- THE TASK -
Give back the full data, unchanged and complete.

━━━━━ DATASET

Calculated properties

[r²SCAN] BiMnS2Cl (Pnma): field gradient Vzz (Bi) = -29.1 ×10²¹ V/m², field gradient's asymmetry (Bi) = 0.21, quadrupole coupling size (Bi) = 297 MHz, highest NQR line (Bi) = 49.4 MHz, field gradient Vzz (Mn) = -3.05 ×10²¹ V/m², field gradient's asymmetry (Mn) = 0.51
[r²SCAN] HfTa₅W₆ (Immm): field gradient Vzz (Hf) = -2.03 ×10²¹ V/m², field gradient's asymmetry (Hf) = 0.98, quadrupole coupling size (Hf) = 165 MHz, highest NQR line (Hf) = 31.7 MHz
[r²SCAN] TiMn₄Pd₁₅ (P4/mmm): field gradient Vzz (Ti) = -0.39 ×10²¹ V/m², field gradient's asymmetry (Ti) = 0.00, quadrupole coupling size (Ti) = 2.34 MHz, highest NQR line (Ti) = 0.501 MHz
[r²SCAN] Zr4TaAl3 (I4/mcm): field gradient Vzz (Zr) = 3.86 ×10²¹ V/m², field gradient's asymmetry (Zr) = 0.58, quadrupole coupling size (Zr) = 16.4 MHz, highest NQR line (Zr) = 4.66 MHz, field gradient Vzz (Ta) = 14.3 ×10²¹ V/m², field gradient's asymmetry (Ta) = 0.00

━━━━━━━━━━

- EXERCISE ANSWER -
Calculated properties

[r²SCAN] BiMnS2Cl (Pnma): field gradient Vzz (Bi) = -29.1 ×10²¹ V/m², field gradient's asymmetry (Bi) = 0.21, quadrupole coupling size (Bi) = 297 MHz, highest NQR line (Bi) = 49.4 MHz, field gradient Vzz (Mn) = -3.05 ×10²¹ V/m², field gradient's asymmetry (Mn) = 0.51
[r²SCAN] HfTa₅W₆ (Immm): field gradient Vzz (Hf) = -2.03 ×10²¹ V/m², field gradient's asymmetry (Hf) = 0.98, quadrupole coupling size (Hf) = 165 MHz, highest NQR line (Hf) = 31.7 MHz
[r²SCAN] TiMn₄Pd₁₅ (P4/mmm): field gradient Vzz (Ti) = -0.39 ×10²¹ V/m², field gradient's asymmetry (Ti) = 0.00, quadrupole coupling size (Ti) = 2.34 MHz, highest NQR line (Ti) = 0.501 MHz
[r²SCAN] Zr4TaAl3 (I4/mcm): field gradient Vzz (Zr) = 3.86 ×10²¹ V/m², field gradient's asymmetry (Zr) = 0.58, quadrupole coupling size (Zr) = 16.4 MHz, highest NQR line (Zr) = 4.66 MHz, field gradient Vzz (Ta) = 14.3 ×10²¹ V/m², field gradient's asymmetry (Ta) = 0.00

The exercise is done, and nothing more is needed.